*PROBLEM*.
Look through the records below for the line holding "BiCuInSe4 (P63/mmc), relaxed". Write it out exactly, with each following line through the line holding "BiCuInSe4 (P3m1), relaxed".

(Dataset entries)
+--
Relaxed crystal structures

BiCuInSe4 (I-4m2), relaxed in r2SCAN+rVV10:
{"group": "I-4m2", "cell": {"a": 5.677, "c": 10.561}, "sites": [["Bi", "2a", 0, 0, 0], ["Cu", "2b", 0, 0, 0.5], ["In", "2c", 0, 0.5, 0.25], ["Se", "4e", 0, 0, 0.2693], ["Se", "4f", 0, 0.5, -0.0004]]}

BiCuInSe4 (P-3m1), relaxed in r2SCAN+rVV10:
{"group": "P-3m1", "cell": {"a": 4.112, "c": 25.527}, "sites": [["Se", "2c", 0, 0, 0.0474], ["Cu", "2d", "1/3", "2/3", 0.067], ["Se", "2d", "1/3", "2/3", 0.1625], ["Bi", "2d", "2/3", "1/3", 0.2259], ["Se", "2c", 0, 0, 0.297], ["In", "2c", 0, 0, 0.3967], ["Se", "2d", "1/3", "2/3", 0.4426]]}

BiCuInSe4 (P21/m), relaxed in r2SCAN+rVV10:
{"group": "P2_1/m", "cell": {"a": 7.066, "b": 4.114, "c": 12.917, "beta": 92.66}, "sites": [["Bi", "2e", 0.7579, 0.25, 0.0137], ["Se", "2e", 0.9352, 0.75, 0.1377], ["Se", "2e", 0.42, 0.25, 0.1258], ["Cu", "2e", 0.9286, 0.75, 0.3212], ["In", "2e", 0.4108, 0.25, 0.3332], ["Se", "2e", 0.0572, 0.25, 0.3764], ["Se", "2e", 0.6122, 0.75, 0.3926]]}

BiCuInSe4 (Imma), relaxed in r2SCAN+rVV10:
{"group": "Imma", "cell": {"a": 7.908, "b": 7.818, "c": 11.38}, "sites": [["Cu", "4e", 0, 0.25, 0.131], ["Bi", "4b", 0, 0, 0.5], ["In", "4d", 0.25, 0.25, 0.75], ["Se", "8h", 0, -0.0067, 0.2488], ["Se", "8i", 0.2342, 0.25, 0.9957]]}

BiCuInSe4 (C2/m), relaxed in r2SCAN+rVV10:
{"group": "C2/m", "cell": {"a": 14.07, "b": 8.172, "c": 25.079, "beta": 79.35}, "sites": [["Se", "4i", 0.9669, 0, 0.0501], ["Se", "4i", 0.4826, 0, 0.0499], ["Se", "8j", 0.2393, 0.2684, 0.0502], ["In", "4i", 0.1366, 0, 0.0791], ["Cu", "4i", 0.6358, 0, 0.0769], ["Cu", "8j", 0.3937, 0.2424, 0.0792], ["Se", "4i", 0.1151, 0, 0.1829], ["Se", "4i", 0.6091, 0, 0.1728], ["Se", "8j", 0.3603, 0.2515, 0.1752], ["Cu", "4i", 0.2808, 0, 0.19], ["In", "4i", 0.7559, 0, 0.2297], ["In", "8j", 0.0051, 0.2587, 0.2323], ["Se", "4i", 0.4007, 0, 0.2973], ["Se", "4i", 0.901, 0, 0.2964], ["Se", "8j", 0.1481, 0.2584, 0.2969], ["Bi", "4i", 0.0395, 0, 0.3794], ["Bi", "4i", 0.5421, 0, 0.3705], ["Bi", "8j", 0.2896, 0.2524, 0.3805], ["Se", "4i", 0.186, 0, 0.4428], ["Se", "4i", 0.6859, 0, 0.4421], ["Se", "8j", 0.4355, 0.2537, 0.4416]]}

BiCuInSe4 (R-3m), relaxed in r2SCAN+rVV10:
{"group": "R-3m", "cell": {"a": 4.046, "c": 73.866}, "sites": [["Se", "6c", 0, 0, 0.0163], ["Cu", "6c", 0, 0, 0.3575], ["Se", "6c", 0, 0, 0.39], ["In", "6c", 0, 0, 0.7418], ["Se", "6c", 0, 0, 0.0985], ["Bi", "6c", 0, 0, 0.4592], ["Se", "6c", 0, 0, 0.814]]}

BiCuInSe4 (R-3m), relaxed in r2SCAN+rVV10:
{"group": "R-3m", "cell": {"a": 4.04, "c": 148.076}, "sites": [["Se", "3a", 0, 0, 0], ["In", "6c", 0, 0, 0.6786], ["Se", "6c", 0, 0, 0.3545], ["Cu", "6c", 0, 0, 0.3708], ["Se", "6c", 0, 0, 0.0415], ["Se", "6c", 0, 0, 0.0577], ["Cu", "6c", 0, 0, 0.7283], ["Se", "6c", 0, 0, 0.7446], ["In", "6c", 0, 0, 0.4204], ["Se", "6c", 0, 0, 0.0988], ["Bi", "6c", 0, 0, 0.7791], ["Se", "6c", 0, 0, 0.4565], ["Se", "6c", 0, 0, 0.1425], ["Bi", "6c", 0, 0, 0.82], ["Se", "3b", 0, 0, 0.5]]}

BiCuInSe4 (R3m), relaxed in r2SCAN+rVV10:
{"group": "R3m", "cell": {"a": 4.031, "c": 74.128}, "sites": [["Se", "3a", 0, 0, 0.9838], ["Se", "3a", 0, 0, 0.0164], ["Cu", "3a", 0, 0, 0.358], ["Se", "3a", 0, 0, 0.3903], ["In", "3a", 0, 0, 0.7423], ["Se", "3a", 0, 0, 0.099], ["In", "3a", 0, 0, 0.4572], ["Se", "3a", 0, 0, 0.8084], ["Se", "3a", 0, 0, 0.1797], ["Bi", "3a", 0, 0, 0.5345], ["Se", "3a", 0, 0, 0.8955], ["Bi", "3a", 0, 0, 0.2548], ["Se", "3a", 0, 0, 0.6105], ["Cu", "3a", 0, 0, 0.6435]]}

BiCuInSe4 (P63/mmc), relaxed in r2SCAN+rVV10:
{"group": "P6_3/mmc", "cell": {"a": 4.046, "c": 49.275}, "sites": [["Se", "4f", "1/3", "2/3", 0.2254], ["Cu", "4e", 0, 0, 0.2137], ["Se", "4e", 0, 0, 0.1649], ["In", "4f", "2/3", "1/3", 0.1372], ["Se", "4f", "1/3", "2/3", 0.1023], ["Bi", "4e", 0, 0, 0.0613], ["Se", "4f", "2/3", "1/3", 0.0291]]}

BiCuInSe4 (P3m1), relaxed in r2SCAN+rVV10:
{"group": "P3m1", "cell": {"a": 4.035, "c": 123.689}, "sites": [["Se", "1a", 0, 0, 0.0002], ["In", "1c", "2/3", "1/3", 0.0142], ["Se", "1b", "1/3", "2/3", 0.0252], ["Cu", "1b", "1/3", "2/3", 0.0447], ["Se", "1a", 0, 0, 0.0494], ["Se", "1a", 0, 0, 0.0689], ["Cu", "1c", "2/3", "1/3", 0.0737], ["Se", "1c", "2/3", "1/3", 0.0931], ["In", "1b", "1/3", "2/3", 0.1042], ["Se", "1a", 0, 0, 0.1186], ["In", "1c", "2/3", "1/3", 0.1328], ["Se", "1b", "1/3", "2/3", 0.144], ["Cu", "1b", "1/3", "2/3", 0.1634], ["Se", "1a", 0, 0, 0.1683], ["Se", "1a", 0, 0, 0.1878], ["Cu", "1c", "2/3", "1/3", 0.1926], ["Se", "1c", "2/3", "1/3", 0.2121], ["In", "1b", "1/3", "2/3", 0.2232], ["Se", "1a", 0, 0, 0.2375], ["In", "1c", "2/3", "1/3", 0.2518], ["Se", "1b", "1/3", "2/3", 0.2629], ["Cu", "1b", "1/3", "2/3", 0.2823], ["Se", "1a", 0, 0, 0.2872], ["Se", "1a", 0, 0, 0.3067], ["Cu", "1b", "1/3", "2/3", 0.3116], ["Se", "1b", "1/3", "2/3", 0.3311], ["In", "1c", "2/3", "1/3", 0.3422], ["Se", "1a", 0, 0, 0.3565], ["In", "1b", "1/3", "2/3", 0.3708], ["Se", "1c", "2/3", "1/3", 0.3819], ["Cu", "1c", "2/3", "1/3", 0.4013], ["Se", "1a", 0, 0, 0.4062], ["Se", "1a", 0, 0, 0.4257], ["Cu", "1b", "1/3", "2/3", 0.4305], ["Se", "1b", "1/3", "2/3", 0.45], ["In", "1c", "2/3", "1/3", 0.4611], ["Se", "1a", 0, 0, 0.4754], ["In", "1b", "1/3", "2/3", 0.4897], ["Se", "1c", "2/3", "1/3", 0.5008], ["Cu", "1c", "2/3", "1/3", 0.5202], ["Se", "1a", 0, 0, 0.5251], ["Se", "1a", 0, 0, 0.5446], ["Cu", "1b", "1/3", "2/3", 0.5493], ["Se", "1b", "1/3", "2/3", 0.5687], ["In", "1c", "2/3", "1/3", 0.5798], ["Se", "1a", 0, 0, 0.5937], ["Bi", "1b", "1/3", "2/3", 0.6101], ["Se", "1c", "2/3", "1/3", 0.623], ["Se", "1a", 0, 0, 0.6461], ["Bi", "1b", "1/3", "2/3", 0.6591], ["Se", "1c", "2/3", "1/3", 0.6751], ["Bi", "1a", 0, 0, 0.6911], ["Se", "1b", "1/3", "2/3", 0.7041], ["Se", "1c", "2/3", "1/3", 0.7276], ["Bi", "1b", "1/3", "2/3", 0.7406], ["Se", "1a", 0, 0, 0.7566], ["Bi", "1c", "2/3", "1/3", 0.7726], ["Se", "1b", "1/3", "2/3", 0.7856], ["Se", "1a", 0, 0, 0.8087], ["Bi", "1c", "2/3", "1/3", 0.8217], ["Se", "1b", "1/3", "2/3", 0.8377], ["Bi", "1a", 0, 0, 0.8537], ["Se", "1c", "2/3", "1/3", 0.8667], ["Se", "1b", "1/3", "2/3", 0.8899], ["Bi", "1a", 0, 0, 0.9029], ["Se", "1c", "2/3", "1/3", 0.9189], ["Bi", "1b", "1/3", "2/3", 0.9348], ["Se", "1a", 0, 0, 0.9478], ["Se", "1c", "2/3", "1/3", 0.9709], ["Bi", "1b", "1/3", "2/3", 0.9838]]}

BiCuInSe4 (C2/m), relaxed in r2SCAN+rVV10:
{"group": "C2/m", "cell": {"a": 26.086, "b": 4.092, "c": 7.012, "beta": 83.12}, "sites": [["Se", "4i", 0.0594, 0, 0.1194], ["Se", "4i", 0.0519, 0.5, 0.67], ["Cu", "4i", 0.087, 0.5, 0.9763], ["In", "4i", 0.0861, 0, 0.4636], ["Se", "4i", 0.1789, 0.5, 0.9594], ["Se", "4i", 0.1883, 0, 0.433], ["Bi", "4i", 0.2399, 0, 0.7636]]}

BiCuInSe4 (R-3m), relaxed in r2SCAN+rVV10:
{"group": "R-3m", "cell": {"a": 4.034, "c": 227.338}, "sites": [["Bi", "6c", 0, 0, 0.0134], ["Bi", "6c", 0, 0, 0.2759], ["Bi", "6c", 0, 0, 0.3026], ["Cu", "6c", 0, 0, 0.1927], ["Cu", "6c", 0, 0, 0.2427], ["Cu", "6c", 0, 0, 0.44], ["In", "6c", 0, 0, 0.1237], ["In", "6c", 0, 0, 0.4073], ["In", "6c", 0, 0, 0.4878], ["Se", "6c", 0, 0, 0.0379], ["Se", "6c", 0, 0, 0.0664], ["Se", "6c", 0, 0, 0.0932], ["Se", "6c", 0, 0, 0.1038], ["Se", "6c", 0, 0, 0.1599], ["Se", "6c", 0, 0, 0.2032], ["Se", "6c", 0, 0, 0.2533], ["Se", "6c", 0, 0, 0.327], ["Se", "6c", 0, 0, 0.3554], ["Se", "6c", 0, 0, 0.3838], ["Se", "6c", 0, 0, 0.4504], ["Se", "6c", 0, 0, 0.4767]]}

BiCuInSe4 (R-3m), relaxed in r2SCAN+rVV10:
{"group": "R-3m", "cell": {"a": 4.029, "c": 153.564}, "sites": [["Se", "6c", 0, 0, 0.0078], ["Cu", "6c", 0, 0, 0.6789], ["Se", "6c", 0, 0, 0.6943], ["In", "6c", 0, 0, 0.0374], ["Se", "6c", 0, 0, 0.3803], ["Cu", "6c", 0, 0, 0.3958], ["Se", "6c", 0, 0, 0.7332], ["In", "6c", 0, 0, 0.7497], ["Se", "6c", 0, 0, 0.0911], ["Se", "6c", 0, 0, 0.4439], ["Bi", "6c", 0, 0, 0.7877], ["Se", "6c", 0, 0, 0.1339], ["Bi", "6c", 0, 0, 0.4801], ["Se", "6c", 0, 0, 0.824]]}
+--
*COMPLETED EXERCISE*.
BiCuInSe4 (P63/mmc), relaxed in r2SCAN+rVV10:
{"group": "P6_3/mmc", "cell": {"a": 4.046, "c": 49.275}, "sites": [["Se", "4f", "1/3", "2/3", 0.2254], ["Cu", "4e", 0, 0, 0.2137], ["Se", "4e", 0, 0, 0.1649], ["In", "4f", "2/3", "1/3", 0.1372], ["Se", "4f", "1/3", "2/3", 0.1023], ["Bi", "4e", 0, 0, 0.0613], ["Se", "4f", "2/3", "1/3", 0.0291]]}

BiCuInSe4 (P3m1), relaxed in r2SCAN+rVV10:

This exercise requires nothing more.